Directions for this task:
Look through the listing underneath for "work", and copy every line that has it.

Material for this task:
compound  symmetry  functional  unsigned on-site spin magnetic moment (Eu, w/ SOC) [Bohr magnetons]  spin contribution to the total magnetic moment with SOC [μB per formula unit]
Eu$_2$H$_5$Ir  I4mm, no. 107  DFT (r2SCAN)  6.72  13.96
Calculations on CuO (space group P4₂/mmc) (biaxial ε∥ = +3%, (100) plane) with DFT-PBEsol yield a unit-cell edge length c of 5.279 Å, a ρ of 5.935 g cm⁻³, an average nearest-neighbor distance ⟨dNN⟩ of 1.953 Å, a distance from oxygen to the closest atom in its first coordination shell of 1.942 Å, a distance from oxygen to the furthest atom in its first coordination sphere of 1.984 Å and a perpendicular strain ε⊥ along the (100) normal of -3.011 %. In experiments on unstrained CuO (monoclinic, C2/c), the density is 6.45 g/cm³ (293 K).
* * *
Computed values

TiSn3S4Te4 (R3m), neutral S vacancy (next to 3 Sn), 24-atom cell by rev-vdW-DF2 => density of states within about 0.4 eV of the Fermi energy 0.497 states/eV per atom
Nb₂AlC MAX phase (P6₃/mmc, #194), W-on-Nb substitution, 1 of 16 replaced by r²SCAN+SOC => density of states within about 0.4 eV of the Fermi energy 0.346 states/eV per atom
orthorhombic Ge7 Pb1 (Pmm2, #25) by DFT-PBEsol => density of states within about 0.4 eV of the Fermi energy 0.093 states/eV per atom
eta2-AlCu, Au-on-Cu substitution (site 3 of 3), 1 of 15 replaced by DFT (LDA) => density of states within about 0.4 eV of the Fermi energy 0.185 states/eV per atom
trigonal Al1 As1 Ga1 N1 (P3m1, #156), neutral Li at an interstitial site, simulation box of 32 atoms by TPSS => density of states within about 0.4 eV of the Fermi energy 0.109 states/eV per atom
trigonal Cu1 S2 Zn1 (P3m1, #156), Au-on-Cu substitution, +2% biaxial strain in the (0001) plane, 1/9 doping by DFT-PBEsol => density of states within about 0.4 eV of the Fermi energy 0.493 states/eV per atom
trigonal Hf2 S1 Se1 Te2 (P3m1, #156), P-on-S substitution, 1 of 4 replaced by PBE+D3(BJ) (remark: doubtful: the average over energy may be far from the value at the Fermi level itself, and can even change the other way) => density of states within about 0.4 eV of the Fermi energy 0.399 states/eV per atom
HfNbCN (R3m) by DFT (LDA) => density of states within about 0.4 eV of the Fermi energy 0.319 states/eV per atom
==
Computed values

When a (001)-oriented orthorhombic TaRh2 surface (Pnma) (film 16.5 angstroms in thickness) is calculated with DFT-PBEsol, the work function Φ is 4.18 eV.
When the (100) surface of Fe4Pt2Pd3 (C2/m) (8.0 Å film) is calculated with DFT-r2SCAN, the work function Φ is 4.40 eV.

Solution to the problem:
When a (001)-oriented orthorhombic TaRh2 surface (Pnma) (film 16.5 angstroms in thickness) is calculated with DFT-PBEsol, the work function Φ is 4.18 eV.
When the (100) surface of Fe4Pt2Pd3 (C2/m) (8.0 Å film) is calculated with DFT-r2SCAN, the work function Φ is 4.40 eV.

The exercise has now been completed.